== Your goal ==
Each line from the beginning of the entries below through the line that includes "optical phonon at" must be returned exactly as given.

== Working data ==
- - - -

{"compound": "MoCdTeO6", "space_group": "#113", "method": "r2SCAN+rVV10", "bulk modulus [GPa]": 68}
{"compound": "Nb2C", "space_group": "P-3m1", "method": "DFT (r2SCAN)", "formation energy [eV per atom]": -0.58, "lab value": "Nb2C (Co2N type): formation enthalpy -44.5 kcal/mol (298 K)"}
{"compound": "GeSe3", "space_group": "P21/m", "system": "(100) surface", "method": "r2SCAN+rVV10", "remark": "about 0.5 eV more on a face of like energy; the crystal distorts in a learned potential", "semilocal electron affinity [eV]": 4.23, "semilocal ionisation energy [eV]": 4.42}
{"compound": "Al2SrSb2O7", "space_group": "#148", "method": "r2SCAN+rVV10", "density [g/cm³]": 4.35, "energy above competing phases [meV/atom]": 39, "cohesive energy [eV/atom]": 5.48}
{"compound": "AlCo3", "space_group": "#225", "method": "DFT (r2SCAN)", "magnetic moment [μB per atom]": 1.22}
{"compound": "CsCl-type AuTm", "space_group": "#221", "method": "r2SCAN, harmonic", "lowest optical phonon at Γ (negative if imaginary) by r2SCAN [cm⁻¹]": 84, "highest phonon at Γ without the LO shift by r2SCAN [cm⁻¹]": 84, "lowest phonon among the waves that double the cell (negative if imaginary) by r2SCAN [cm⁻¹]": 21, "most imaginary phonon (negative, or 0 if there is none) by r2SCAN [cm⁻¹]": 0, "top of the phonon spectrum by r2SCAN [cm⁻¹]": 133, "mean phonon frequency by r2SCAN [cm⁻¹]": 72}
{"compound": "HfDy2O5", "space_group": "#15", "method": "DFT (r2SCAN)", "density [g/cm³]": 8.97, "energy above competing phases [meV/atom]": 78}
{"compound": "scheelite-type NaIO4", "method": "hybrid DFT (HSE06)", "calculated least direct gap [eV]": 4.13, "density [g/cm³]": 4.10, "energy above competing phases [meV/atom]": 132, "lab value": "density 4.174 g/cm³ (scheelite type, single crystal, X-ray density, X-ray diffraction)"}
{"compound": "In2SbTe3", "space_group": "#71", "method": "RPBE", "remark": "on (105)", "double layer's capacitance in RPBE [μF/cm²]": 15.1, "potential of zero charge in RPBE [V]": -0.47}
{"compound": "AuHf15C8N8", "space_group": "#1", "method": "DFT (r2SCAN)", "magnetic moment [μB per atom]": 0.00}
{"compound": "Ca6Hg5Tl", "space_group": "Immm", "method": "r2SCAN+rVV10", "formation energy [eV per atom]": -0.60}
{"compound": "Ni2CoTi", "space_group": "#38", "method": "DFT-PBEsol", "bulk modulus [GPa]": 219}
{"compound": "NbMg2N3", "space_group": "#63", "method": "HSE06+D3", "calculated least direct gap [eV]": 2.80, "calculated band gap with spin-orbit coupling [eV]": 2.71, "density [g/cm³]": 4.31, "energy above competing phases [meV/atom]": 67}
{"compound": "NaH8BC4O4", "space_group": "#15", "method": "r2SCAN+rVV10", "density [g/cm³]": 1.65, "energy above competing phases [meV/atom]": 188, "cohesive energy [eV/atom]": 4.60}
{"compound": "Heusler InZrAu2", "method": "DFT-PBEsol", "magnetic moment [μB per atom]": 0.00}
{"compound": "HfO2", "space_group": "Pbcn", "method": "DFT (r2SCAN)", "electronic permittivity by r2SCAN": 4.38, "lab value": "HfO2 (phase not stated): electronic permittivity 4 (refractive index squared)"}
{"compound": "VLuO3 perovskite", "system": "(121)-oriented surface", "method": "r2SCAN+U", "adsorption energy of H on an anion [eV]": -0.26}
{"compound": "AgLiI2", "space_group": "#122", "method": "r2SCAN+rVV10", "magnetic moment [μB per atom]": 0.00}
{"compound": "Zn4Au4Mg5", "space_group": "#87", "system": "neutral Mg vacancy (V_{Mg}), at the Mg-rich extreme", "method": "DFT (r2SCAN)", "formation energy [eV]": 1.37}
{"compound": "CoTb7I12", "space_group": "#148", "method": "DFT (r2SCAN)", "remark": "4f moments left out", "magnetic moment [μB per atom]": 0.00}
{"compound": "AlGaSrSe4", "space_group": "#125", "method": "DFT (r2SCAN)", "formation energy [eV per atom]": -1.35}
{"compound": "orthorhombic RhLaO3", "method": "a fit to the RPA's screening (on r2SCAN's bands)", "inverse range of the screening [Å⁻¹]": 1.43}
{"compound": "PbLi2O3", "space_group": "#15", "method": "DFT (r2SCAN)", "shear modulus [GPa]": 42, "Young's modulus [GPa]": 109}
{"compound": "Ni4Sc3Si4", "space_group": "#71", "method": "DFT (r2SCAN)", "formation energy [eV per atom]": -0.86}
{"compound": "CuAl2-type NiTa2", "system": "(111)-oriented surface, spin-restricted", "method": "DFT (r2SCAN)", "surface energy [J/m²]": 2.95}
{"compound": "Ga2Cd4HgSe8", "space_group": "#3", "method": "DD-RSH-CAM with spin-orbit coupling", "calculated band gap [eV]": 1.80}
{"compound": "Ag3AsS4", "space_group": "#121", "method": "DFT (r2SCAN)", "density [g/cm³]": 4.81, "energy above competing phases [meV/atom]": 10, "cohesive energy [eV/atom]": 3.05}
{"compound": "Ru4Ta11", "space_group": "#136", "method": "DFT-PBEsol", "bulk modulus [GPa]": 247}
{"compound": "InMgCuTe3", "space_group": "#8", "method": "DFT (r2SCAN)", "shear modulus [GPa]": 18, "Young's modulus [GPa]": 47}
{"compound": "Zr3CoSi3", "space_group": "C2/m", "method": "DFT (r2SCAN)", "density [g/cm³]": 6.00, "energy above competing phases [meV/atom]": -2, "cohesive energy [eV/atom]": 6.03, "states at Fermi level [per eV per atom]": 0.36}
{"compound": "wurtzite-stannite HgCu2GeS4", "system": "H interstitial (H_{i})", "method": "the study of a defect (r2SCAN, against HSE06's band edges)", "defect's formation energy in mid-gap, under the growth that favours it [eV]": 1.38}
{"compound": "ZnCdSi2P4", "space_group": "#82", "system": "Mn on the Si site (Mn_{Si})", "method": "the study of a defect (r2SCAN, along one configuration coordinate)", "width of the defect's emission band at half its height, at 300 K [eV]": 0.21, "defect's Huang-Rhys factor": 3.3}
| Formula | Space group | Case | Theory | Remark | Result |
|---|---|---|---|---|---|
| AgZnGaS3 | Cm | - | vdW-DF3-opt1 | - | computed smallest direct gap 0.694 eV |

- - - -

== Finished exercise ==
{"compound": "MoCdTeO6", "space_group": "#113", "method": "r2SCAN+rVV10", "bulk modulus [GPa]": 68}
{"compound": "Nb2C", "space_group": "P-3m1", "method": "DFT (r2SCAN)", "formation energy [eV per atom]": -0.58, "lab value": "Nb2C (Co2N type): formation enthalpy -44.5 kcal/mol (298 K)"}
{"compound": "GeSe3", "space_group": "P21/m", "system": "(100) surface", "method": "r2SCAN+rVV10", "remark": "about 0.5 eV more on a face of like energy; the crystal distorts in a learned potential", "semilocal electron affinity [eV]": 4.23, "semilocal ionisation energy [eV]": 4.42}
{"compound": "Al2SrSb2O7", "space_group": "#148", "method": "r2SCAN+rVV10", "density [g/cm³]": 4.35, "energy above competing phases [meV/atom]": 39, "cohesive energy [eV/atom]": 5.48}
{"compound": "AlCo3", "space_group": "#225", "method": "DFT (r2SCAN)", "magnetic moment [μB per atom]": 1.22}
{"compound": "CsCl-type AuTm", "space_group": "#221", "method": "r2SCAN, harmonic", "lowest optical phonon at Γ (negative if imaginary) by r2SCAN [cm⁻¹]": 84, "highest phonon at Γ without the LO shift by r2SCAN [cm⁻¹]": 84, "lowest phonon among the waves that double the cell (negative if imaginary) by r2SCAN [cm⁻¹]": 21, "most imaginary phonon (negative, or 0 if there is none) by r2SCAN [cm⁻¹]": 0, "top of the phonon spectrum by r2SCAN [cm⁻¹]": 133, "mean phonon frequency by r2SCAN [cm⁻¹]": 72}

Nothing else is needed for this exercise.